Output the material exactly, with every line intact.
====== WORKING DATA
a-Ga–As–Te–Se (19 at.% Ga, 17 at.% As, 12 at.% Te and 52 at.% Se)
functional: ML-HSE06 hybrid DFT
remark: a learned potential made the glass
estimated gap without tail states: 1.90 eV

amorphous Y51Si29Ta20 oxide
functional: ML-r2SCAN meta-GGA
remark: a learned potential made the glass
estimated gap with tail states: 4.17 eV

amorphous magnesium aluminum germanium oxide (Al/(Mg+Al+Ge) = 0.23, Ge/(Mg+Al+Ge) = 0.13)
functional: ML-HSE06 hybrid DFT
remark: a learned potential made the glass
estimated gap with tail states: 4.55 eV

a-Ga–As–Sb–Se (27 at.% Ga, 10 at.% As, 16 at.% Sb and 47 at.% Se)
functional: ML-r2SCAN+D3
remark: a learned potential made the glass
estimated gap without tail states: 1.60 eV

amorphous Al48Se32La20 oxide
functional: ML-HSE06 hybrid DFT
remark: a learned potential made the glass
============
**FINISHED EXERCISE:**
a-Ga–As–Te–Se (19 at.% Ga, 17 at.% As, 12 at.% Te and 52 at.% Se)
functional: ML-HSE06 hybrid DFT
remark: a learned potential made the glass
estimated gap without tail states: 1.90 eV

amorphous Y51Si29Ta20 oxide
functional: ML-r2SCAN meta-GGA
remark: a learned potential made the glass
estimated gap with tail states: 4.17 eV

amorphous magnesium aluminum germanium oxide (Al/(Mg+Al+Ge) = 0.23, Ge/(Mg+Al+Ge) = 0.13)
functional: ML-HSE06 hybrid DFT
remark: a learned potential made the glass
estimated gap with tail states: 4.55 eV

a-Ga–As–Sb–Se (27 at.% Ga, 10 at.% As, 16 at.% Sb and 47 at.% Se)
functional: ML-r2SCAN+D3
remark: a learned potential made the glass
estimated gap without tail states: 1.60 eV

amorphous Al48Se32La20 oxide
functional: ML-HSE06 hybrid DFT
remark: a learned potential made the glass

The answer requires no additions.